» **What is expected**
In the listing below, find each line with the string "amorphous" and return it.

» **The data**
ML estimates for possibly hypothetical materials

crystal, theory, remark, estimated Tauc gap [eV]
"glassy aluminum barium tungsten oxide (W/(Al+Ba+W) = 0.23, Ba/(Al+Ba+W) = 0.22)", ML-r2SCAN with HSE06's shift, a learned potential made the glass; this method failed a lab check, 4.62
glassy Ti-Ge-O (cation ratio Ti:Ge = 81:19), ML-r2SCAN with HSE06's shift, a learned potential made the glass; this method failed a lab check, 4.11
glassy Y-Al-O (cation ratio Y:Al = 62:38), ML-r2SCAN with HSE06's shift, a learned potential made the glass; this method failed a lab check, 5.53
"glassy ZrON (36.7 at.% Zr, 43 at.% O and 20.3 at.% N)", ML-r2SCAN with HSE06's shift, a learned potential made the glass; this method failed a lab check, 3.29
"glassy HfTiON (34 at.% Hf, 2.6 at.% Ti, 43.7 at.% O and 19.7 at.% N)", ML-r2SCAN with HSE06's shift, a learned potential made the glass; this method failed a lab check, 3.38
amorphous La64Nb23Hf13 oxide, ML-r2SCAN with HSE06's shift, a learned potential made the glass; this method failed a lab check, 4.70
"glassy titanium hafnium niobium tantalum oxide (Hf/(Ti+Hf+Nb+Ta) = 0.29, Nb/(Ti+Hf+Nb+Ta) = 0.17, Ta/(Ti+Hf+Nb+Ta) = 0.15)", ML-r2SCAN with HSE06's shift, a learned potential made the glass; this method failed a lab check, 4.21
"glassy tantalum lanthanum zirconium oxide (La/(Ta+La+Zr) = 0.31, Zr/(Ta+La+Zr) = 0.28)", ML-r2SCAN with HSE06's shift, a learned potential made the glass; this method failed a lab check, 5.00
"glassy lanthanum lead hafnium oxide (Pb/(La+Pb+Hf) = 0.34, Hf/(La+Pb+Hf) = 0.11)", ML-r2SCAN with HSE06's shift, a learned potential made the glass; this method failed a lab check, 3.01
amorphous Zn69Ga27W4 oxide, ML-r2SCAN with HSE06's shift, a learned potential made the glass; this method failed a lab check, 2.79
"glassy S-Te-Sb-Ge (23 at.% Te, 15 at.% Sb and 13 at.% Ge, balance S)", ML-r2SCAN with HSE06's shift, a learned potential made the glass; this method failed a lab check, 1.26
"glassy tin indium hafnium oxide (In/(Sn+In+Hf) = 0.3, Hf/(Sn+In+Hf) = 0.14)", ML-r2SCAN with HSE06's shift, a learned potential made the glass; this method failed a lab check, 2.58
glassy niobium germanium oxide (Nb0.97Ge0.03O2.485), ML-r2SCAN with HSE06's shift, a learned potential made the glass; this method failed a lab check, 4.14
amorphous Hf35Sc31La24Al10 oxynitride with 40% N, ML-r2SCAN with HSE06's shift, a learned potential made the glass; this method failed a lab check, 3.44
"glassy tantalum phosphorus aluminum oxide (P/(Ta+P+Al) = 0.34, Al/(Ta+P+Al) = 0.27)", ML-r2SCAN with HSE06's shift, a learned potential made the glass; this method failed a lab check, 5.06
amorphous Zr55Ta45 oxide, ML-r2SCAN with HSE06's shift, a learned potential made the glass; this method failed a lab check, 4.81
"glassy Te-W-Se (26 at.% W and 5 at.% Se, balance Te)", ML-r2SCAN with HSE06's shift, a learned potential made the glass; this method failed a lab check, 1.13
glassy barium zirconium oxide (Zr/(Ba+Zr) = 0.32), ML-r2SCAN with HSE06's shift, a learned potential made the glass; this method failed a lab check, 4.56
amorphous Co94Mg6 oxide, ML-r2SCAN with HSE06's shift, a learned potential made the glass; this method failed a lab check, 3.62
amorphous Hf65Al20Ta15 oxide, ML-r2SCAN with HSE06's shift, a learned potential made the glass; this method failed a lab check, 5.07
amorphous Ni76Zr24 oxynitride with 50% N, ML-r2SCAN with HSE06's shift, a learned potential made the glass; this method failed a lab check, 2.86
"glassy Te-Se-Ge-As (24 at.% Se, 22 at.% Ge and 7 at.% As, balance Te)", ML-r2SCAN with HSE06's shift, a learned potential made the glass; this method failed a lab check, 0.85
amorphous Zr68Te28Ge4 oxide, ML-r2SCAN with HSE06's shift, a learned potential made the glass; this method failed a lab check, 4.15
"glassy Sb-Ag-S (10 at.% Ag and 6 at.% S, balance Sb)", ML-r2SCAN with HSE06's shift, a learned potential made the glass; this method failed a lab check, 0.27
amorphous In29Ge36S8Se27, ML-r2SCAN with HSE06's shift, a learned potential made the glass; this method failed a lab check, 0.40
glassy hafnium scandium oxide (Hf0.83Sc0.17O1.915), ML-r2SCAN with HSE06's shift, a learned potential made the glass; this method failed a lab check, 5.46
amorphous Si65La18Al17 oxide, ML-r2SCAN with HSE06's shift, a learned potential made the glass; this method failed a lab check, 6.62
amorphous Sb29Ag24S38Ga9, ML-r2SCAN with HSE06's shift, a learned potential made the glass; this method failed a lab check, 0.80
"glassy germanium titanium tantalum oxide (Ti/(Ge+Ti+Ta) = 0.37, Ta/(Ge+Ti+Ta) = 0.13)", ML-r2SCAN with HSE06's shift, a learned potential made the glass; this method failed a lab check, 4.56
glassy silicon tantalum oxide (Ta/(Si+Ta) = 0.44), ML-r2SCAN with HSE06's shift, a learned potential made the glass; this method failed a lab check, 5.15
amorphous Al60Zr32Ti8 oxide, ML-r2SCAN with HSE06's shift, a learned potential made the glass; this method failed a lab check, 4.49
"glassy silicon magnesium potassium oxide (Mg/(Si+Mg+K) = 0.21, K/(Si+Mg+K) = 0.12)", ML-r2SCAN with HSE06's shift, a learned potential made the glass; this method failed a lab check, 6.26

» **Your response**
amorphous La64Nb23Hf13 oxide, ML-r2SCAN with HSE06's shift, a learned potential made the glass; this method failed a lab check, 4.70
amorphous Zn69Ga27W4 oxide, ML-r2SCAN with HSE06's shift, a learned potential made the glass; this method failed a lab check, 2.79
amorphous Hf35Sc31La24Al10 oxynitride with 40% N, ML-r2SCAN with HSE06's shift, a learned potential made the glass; this method failed a lab check, 3.44
amorphous Zr55Ta45 oxide, ML-r2SCAN with HSE06's shift, a learned potential made the glass; this method failed a lab check, 4.81
amorphous Co94Mg6 oxide, ML-r2SCAN with HSE06's shift, a learned potential made the glass; this method failed a lab check, 3.62
amorphous Hf65Al20Ta15 oxide, ML-r2SCAN with HSE06's shift, a learned potential made the glass; this method failed a lab check, 5.07
amorphous Ni76Zr24 oxynitride with 50% N, ML-r2SCAN with HSE06's shift, a learned potential made the glass; this method failed a lab check, 2.86
amorphous Zr68Te28Ge4 oxide, ML-r2SCAN with HSE06's shift, a learned potential made the glass; this method failed a lab check, 4.15
amorphous In29Ge36S8Se27, ML-r2SCAN with HSE06's shift, a learned potential made the glass; this method failed a lab check, 0.40
amorphous Si65La18Al17 oxide, ML-r2SCAN with HSE06's shift, a learned potential made the glass; this method failed a lab check, 6.62
amorphous Sb29Ag24S38Ga9, ML-r2SCAN with HSE06's shift, a learned potential made the glass; this method failed a lab check, 0.80
amorphous Al60Zr32Ti8 oxide, ML-r2SCAN with HSE06's shift, a learned potential made the glass; this method failed a lab check, 4.49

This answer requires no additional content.